▸ **Work item**
The lines to copy are those in the listing below that contain the word "from".

Records to process below:

Values estimated by a neural network for real and hypothetical materials (not simulated directly).

ML-r²SCAN on a learned potential's paths predicts that migration of the carbon vacancy in CInO3 (P63cm) (ion charge: 3, path: the easiest) has an activation barrier for hopping of 2.13 eV.
ML-r²SCAN on a learned potential's paths predicts that interstitial palladium diffusion in Pd2P (palladium phosphide) (Pnnm) (path: the easiest) has an activation barrier for hopping of 0.30 eV.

A fitted model's guesses (not calculations)

[ML-RPBE] (101̄)-oriented Pt₂BiTe surface in P2₁/m, no. 11: adsorption energy of S by RPBE = 0.07 eV
[an ML model of the study of adsorption in HSE06 (starting from r2SCAN's structures)] (010)-oriented PrN₈ surface in Cmmm, no. 65: adsorption energy of COOH by HSE06 = -0.08 eV
[ML-RPBE] FeIn in Pm-3m, (110) surface: adsorption energy of C by RPBE = 2.35 eV
[an ML model of the study of adsorption in HSE06+D4 (starting from r2SCAN's structures)] (101̄4)-oriented Zr₇Au₆ surface in R3̄m, no. 166: adsorption energy of H by HSE06+D4 = -1.20 eV
[ML-r²SCAN] (100)-oriented VGe surface in C2/m, no. 12: adsorption energy of O by r2SCAN = -1.01 eV
[ML-r²SCAN] Fe7In in I4/mmm, (001) surface: adsorption energy of F by r2SCAN = -1.02 eV
[ML-BEEF-vdW, on RPBE's structures] (001)-oriented Ti₄NbN₄ surface in I4/m, no. 87: adsorption energy of O by BEEF-vdW = -2.08 eV
[an ML model of the study of adsorption in HSE06+D4 (starting from r2SCAN+rVV10's structures)] VWFe2 in P4/mmm, (001) surface: adsorption energy of H by HSE06+D4 = -0.94 eV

End of Records to process.

▸ **Result for this task**
[an ML model of the study of adsorption in HSE06 (starting from r2SCAN's structures)] (010)-oriented PrN₈ surface in Cmmm, no. 65: adsorption energy of COOH by HSE06 = -0.08 eV
[an ML model of the study of adsorption in HSE06+D4 (starting from r2SCAN's structures)] (101̄4)-oriented Zr₇Au₆ surface in R3̄m, no. 166: adsorption energy of H by HSE06+D4 = -1.20 eV
[an ML model of the study of adsorption in HSE06+D4 (starting from r2SCAN+rVV10's structures)] VWFe2 in P4/mmm, (001) surface: adsorption energy of H by HSE06+D4 = -0.94 eV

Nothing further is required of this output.